● What you are asked to do
Look through the entries below and count the lines with "r²SCAN" in them; the reply is the number alone.

● Records for the task
DFT results

| crystal | case | theory | remark | result |
|---|---|---|---|---|
| an isolated pair of neutral Nb and Hf atoms | lowest electronic state found, classical scattering by the repulsive part of the potential, by centre-of-mass energy | scalar-relativistic PBE0 | not checked against measurements | cross section for momentum transfer at an energy of 100 eV 4.74 Å²; cross section for momentum transfer at an energy of 300 eV 3.17 Å²; cross section for momentum transfer at an energy of 1000 eV 1.85 Å²; cross section for momentum transfer at an energy of 3000 eV 1.04 Å² |
| an isolated pair of neutral Ar and Zn atoms | lowest electronic state found, classical scattering by the repulsive part of the potential, by centre-of-mass energy | scalar-relativistic MP2 | not checked against measurements | cross section for momentum transfer at an energy of 100 eV 3.37 Å²; cross section for momentum transfer at an energy of 300 eV 1.93 Å²; cross section for momentum transfer at an energy of 1000 eV 1.01 Å²; cross section for momentum transfer at an energy of 3000 eV 0.488 Å² |
| an isolated pair of neutral Tc and Ba atoms | lowest electronic state found, classical scattering by the repulsive part of the potential, by centre-of-mass energy | scalar-relativistic ωB97M-V | not checked against measurements | cross section for momentum transfer at an energy of 100 eV 5.32 Å²; cross section for momentum transfer at an energy of 300 eV 3.51 Å²; cross section for momentum transfer at an energy of 1000 eV 1.97 Å²; cross section for momentum transfer at an energy of 3000 eV 1.07 Å² |
| isolated neutral Rb–Hg atom pair | lowest electronic state found, classical scattering by the repulsive part of the potential, by centre-of-mass energy | scalar-relativistic PBE0 | not checked against measurements | cross section for momentum transfer at an energy of 100 eV 5.40 Å²; cross section for momentum transfer at an energy of 300 eV 3.44 Å²; cross section for momentum transfer at an energy of 1000 eV 1.97 Å²; cross section for momentum transfer at an energy of 3000 eV 1.08 Å² |
| isolated neutral Ga–Ba atom pair | lowest electronic state found, classical scattering by the repulsive part of the potential, by centre-of-mass energy | scalar-relativistic MP2 | not checked against measurements | cross section for momentum transfer at an energy of 100 eV 4.95 Å²; cross section for momentum transfer at an energy of 300 eV 3.02 Å²; cross section for momentum transfer at an energy of 1000 eV 1.68 Å²; cross section for momentum transfer at an energy of 3000 eV 0.883 Å² |
| isolated neutral Tc–Te atom pair | lowest electronic state found, classical scattering by the repulsive part of the potential, by centre-of-mass energy | scalar-relativistic r²SCAN | not checked against measurements | cross section for momentum transfer at an energy of 100 eV 5.47 Å²; cross section for momentum transfer at an energy of 300 eV 3.49 Å²; cross section for momentum transfer at an energy of 1000 eV 1.92 Å²; cross section for momentum transfer at an energy of 3000 eV 1.05 Å² |
| isolated neutral Ti–Cs atom pair | lowest electronic state found, classical scattering by the repulsive part of the potential, by centre-of-mass energy | scalar-relativistic PBE0 | not checked against measurements | cross section for momentum transfer at an energy of 100 eV 4.89 Å²; cross section for momentum transfer at an energy of 300 eV 2.95 Å²; cross section for momentum transfer at an energy of 1000 eV 1.49 Å²; cross section for momentum transfer at an energy of 3000 eV 0.764 Å² |
| an isolated pair of neutral He and O atoms | lowest electronic state found, classical scattering by the repulsive part of the potential, by centre-of-mass energy | scalar-relativistic r²SCAN | not checked against measurements | cross section for momentum transfer at an energy of 100 eV 0.545 Å²; cross section for momentum transfer at an energy of 300 eV 0.257 Å²; cross section for momentum transfer at an energy of 1000 eV 0.0831 Å²; cross section for momentum transfer at an energy of 3000 eV 0.0214 Å² |
| isolated neutral Al–Nb atom pair | lowest electronic state found, classical scattering by the repulsive part of the potential, by centre-of-mass energy | scalar-relativistic PBE0 | not checked against measurements | cross section for momentum transfer at an energy of 100 eV 3.77 Å²; cross section for momentum transfer at an energy of 300 eV 2.18 Å²; cross section for momentum transfer at an energy of 1000 eV 1.04 Å²; cross section for momentum transfer at an energy of 3000 eV 0.494 Å² |
| an isolated pair of neutral Na and Ti atoms | lowest electronic state found, classical scattering by the repulsive part of the potential, by centre-of-mass energy | scalar-relativistic ωB97M-V | not checked against measurements | cross section for momentum transfer at an energy of 100 eV 2.89 Å²; cross section for momentum transfer at an energy of 300 eV 1.49 Å²; cross section for momentum transfer at an energy of 1000 eV 0.690 Å²; cross section for momentum transfer at an energy of 3000 eV 0.299 Å² |
| isolated neutral Ag–Os atom pair | lowest electronic state found, classical scattering by the repulsive part of the potential, by centre-of-mass energy | scalar-relativistic CCSD(T) | not checked against measurements | cross section for momentum transfer at an energy of 100 eV 5.23 Å² |
| isolated neutral Al–In atom pair | lowest electronic state found, classical scattering by the repulsive part of the potential, by centre-of-mass energy | scalar-relativistic MP2 | not checked against measurements | cross section for momentum transfer at an energy of 100 eV 3.77 Å²; cross section for momentum transfer at an energy of 300 eV 2.31 Å²; cross section for momentum transfer at an energy of 1000 eV 1.15 Å²; cross section for momentum transfer at an energy of 3000 eV 0.550 Å² |
| an isolated pair of neutral Ar and Ti atoms | lowest electronic state found, classical scattering by the repulsive part of the potential, by centre-of-mass energy | scalar-relativistic ωB97M-V | not checked against measurements | cross section for momentum transfer at an energy of 100 eV 3.48 Å²; cross section for momentum transfer at an energy of 300 eV 1.97 Å²; cross section for momentum transfer at an energy of 1000 eV 0.943 Å²; cross section for momentum transfer at an energy of 3000 eV 0.421 Å² |
| isolated neutral As–Kr atom pair | lowest electronic state found, classical scattering by the repulsive part of the potential, by centre-of-mass energy | scalar-relativistic CCSD(T) | not checked against measurements | cross section for momentum transfer at an energy of 100 eV 4.46 Å²; cross section for momentum transfer at an energy of 300 eV 2.66 Å²; cross section for momentum transfer at an energy of 1000 eV 1.43 Å² |
| isolated neutral K–Ca atom pair | lowest electronic state found, classical scattering by the repulsive part of the potential, by centre-of-mass energy | scalar-relativistic MP2 | not checked against measurements | cross section for momentum transfer at an energy of 100 eV 3.79 Å²; cross section for momentum transfer at an energy of 300 eV 2.05 Å²; cross section for momentum transfer at an energy of 1000 eV 0.951 Å²; cross section for momentum transfer at an energy of 3000 eV 0.417 Å² |
| an isolated pair of neutral Cr and La atoms | lowest electronic state found, classical scattering by the repulsive part of the potential, by centre-of-mass energy | scalar-relativistic MP2 | not checked against measurements; less sure, as one determinant describes the pair poorly; far from CCSD(T), as second order isn't enough | cross section for momentum transfer at an energy of 100 eV 4.15 Å²; cross section for momentum transfer at an energy of 300 eV 2.69 Å²; cross section for momentum transfer at an energy of 1000 eV 1.49 Å²; cross section for momentum transfer at an energy of 3000 eV 0.784 Å² |
| isolated neutral Xe–Cs atom pair | lowest electronic state found, classical scattering by the repulsive part of the potential, by centre-of-mass energy | scalar-relativistic ωB97M-V | not checked against measurements | cross section for momentum transfer at an energy of 100 eV 7.19 Å²; cross section for momentum transfer at an energy of 300 eV 4.21 Å²; cross section for momentum transfer at an energy of 1000 eV 2.23 Å²; cross section for momentum transfer at an energy of 3000 eV 1.16 Å² |
| isolated neutral Cu–Sn atom pair | lowest electronic state found, classical scattering by the repulsive part of the potential, by centre-of-mass energy | scalar-relativistic r²SCAN | not checked against measurements | cross section for momentum transfer at an energy of 100 eV 4.34 Å²; cross section for momentum transfer at an energy of 300 eV 2.81 Å²; cross section for momentum transfer at an energy of 1000 eV 1.52 Å²; cross section for momentum transfer at an energy of 3000 eV 0.810 Å² |
| pair of neutral Kr atoms in vacuum | lowest electronic state found, classical scattering by the repulsive part of the potential, by centre-of-mass energy | scalar-relativistic LDA | the same calculation in r2SCAN missed its lab check on noble gases' repulsion below 80 eV | cross section for momentum transfer at an energy of 100 eV 5.07 Å²; cross section for momentum transfer at an energy of 300 eV 2.93 Å²; cross section for momentum transfer at an energy of 1000 eV 1.50 Å²; cross section for momentum transfer at an energy of 3000 eV 0.787 Å² |
| isolated neutral H–S atom pair | lowest electronic state found, classical scattering by the repulsive part of the potential, by centre-of-mass energy | scalar-relativistic LDA | not checked against measurements | cross section for momentum transfer at an energy of 100 eV 0.732 Å²; cross section for momentum transfer at an energy of 300 eV 0.284 Å²; cross section for momentum transfer at an energy of 1000 eV 0.0785 Å²; cross section for momentum transfer at an energy of 3000 eV 0.0201 Å² |
| isolated neutral Se–Pd atom pair | lowest electronic state found, classical scattering by the repulsive part of the potential, by centre-of-mass energy | scalar-relativistic Hartree-Fock | not checked against measurements | cross section for momentum transfer at an energy of 100 eV 4.48 Å²; cross section for momentum transfer at an energy of 300 eV 2.93 Å²; cross section for momentum transfer at an energy of 1000 eV 1.61 Å²; cross section for momentum transfer at an energy of 3000 eV 0.847 Å² |
| isolated neutral K–As atom pair | lowest electronic state found, classical scattering by the repulsive part of the potential, by centre-of-mass energy | scalar-relativistic CCSD(T) | not checked against measurements | cross section for momentum transfer at an energy of 100 eV 3.92 Å²; cross section for momentum transfer at an energy of 300 eV 2.28 Å²; cross section for momentum transfer at an energy of 1000 eV 1.11 Å² |
| isolated neutral Ca–Ba atom pair | lowest electronic state found, classical scattering by the repulsive part of the potential, by centre-of-mass energy | scalar-relativistic LDA | not checked against measurements; the basis may hold a barely bound electron too tightly | cross section for momentum transfer at an energy of 1000 eV 1.47 Å²; cross section for momentum transfer at an energy of 3000 eV 0.737 Å² |
| isolated neutral Al–Rb atom pair | lowest electronic state found, classical scattering by the repulsive part of the potential, by centre-of-mass energy | scalar-relativistic PBE0 | not checked against measurements | cross section for momentum transfer at an energy of 100 eV 3.91 Å²; cross section for momentum transfer at an energy of 300 eV 2.11 Å²; cross section for momentum transfer at an energy of 1000 eV 1.02 Å²; cross section for momentum transfer at an energy of 3000 eV 0.465 Å² |
| isolated neutral B–Au atom pair | lowest electronic state found, classical scattering by the repulsive part of the potential, by centre-of-mass energy | scalar-relativistic MP2 | not checked against measurements | cross section for momentum transfer at an energy of 100 eV 2.60 Å²; cross section for momentum transfer at an energy of 300 eV 1.56 Å²; cross section for momentum transfer at an energy of 1000 eV 0.757 Å²; cross section for momentum transfer at an energy of 3000 eV 0.344 Å² |
| isolated neutral Na–Co atom pair | lowest electronic state found, classical scattering by the repulsive part of the potential, by centre-of-mass energy | scalar-relativistic MP2 | not checked against measurements | cross section for momentum transfer at an energy of 100 eV 2.67 Å²; cross section for momentum transfer at an energy of 300 eV 1.52 Å²; cross section for momentum transfer at an energy of 1000 eV 0.713 Å² |
| isolated neutral F–Ta atom pair | lowest electronic state found, classical scattering by the repulsive part of the potential, by centre-of-mass energy | scalar-relativistic MP2 | not checked against measurements | cross section for momentum transfer at an energy of 100 eV 2.87 Å²; cross section for momentum transfer at an energy of 300 eV 1.80 Å²; cross section for momentum transfer at an energy of 1000 eV 0.960 Å²; cross section for momentum transfer at an energy of 3000 eV 0.474 Å² |
| isolated neutral As–Br atom pair | lowest electronic state found, classical scattering by the repulsive part of the potential, by centre-of-mass energy | scalar-relativistic PBE0 | not checked against measurements | cross section for momentum transfer at an energy of 100 eV 4.23 Å²; cross section for momentum transfer at an energy of 300 eV 2.57 Å²; cross section for momentum transfer at an energy of 1000 eV 1.41 Å²; cross section for momentum transfer at an energy of 3000 eV 0.737 Å² |
| an isolated pair of neutral Al atoms | lowest electronic state found, classical scattering by the repulsive part of the potential, by centre-of-mass energy | scalar-relativistic PBE0 | not checked against measurements | cross section for momentum transfer at an energy of 100 eV 2.58 Å²; cross section for momentum transfer at an energy of 300 eV 1.39 Å²; cross section for momentum transfer at an energy of 1000 eV 0.607 Å²; cross section for momentum transfer at an energy of 3000 eV 0.239 Å² |
| an isolated pair of neutral Mg and Cl atoms | lowest electronic state found, classical scattering by the repulsive part of the potential, by centre-of-mass energy | scalar-relativistic MP2 | not checked against measurements | cross section for momentum transfer at an energy of 100 eV 2.87 Å²; cross section for momentum transfer at an energy of 300 eV 1.49 Å²; cross section for momentum transfer at an energy of 1000 eV 0.686 Å²; cross section for momentum transfer at an energy of 3000 eV 0.275 Å² |
| isolated neutral Ge–I atom pair | lowest electronic state found, classical scattering by the repulsive part of the potential, by centre-of-mass energy | scalar-relativistic LDA | not checked against measurements | cross section for momentum transfer at an energy of 100 eV 4.80 Å²; cross section for momentum transfer at an energy of 300 eV 3.01 Å²; cross section for momentum transfer at an energy of 1000 eV 1.68 Å²; cross section for momentum transfer at an energy of 3000 eV 0.881 Å² |
| an isolated pair of neutral Ru and Ag atoms | lowest electronic state found, classical scattering by the repulsive part of the potential, by centre-of-mass energy | scalar-relativistic CCSD(T) | not checked against measurements; less sure, as one determinant describes the pair poorly | cross section for momentum transfer at an energy of 3000 eV 1.01 Å² |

● Answer to the problem
3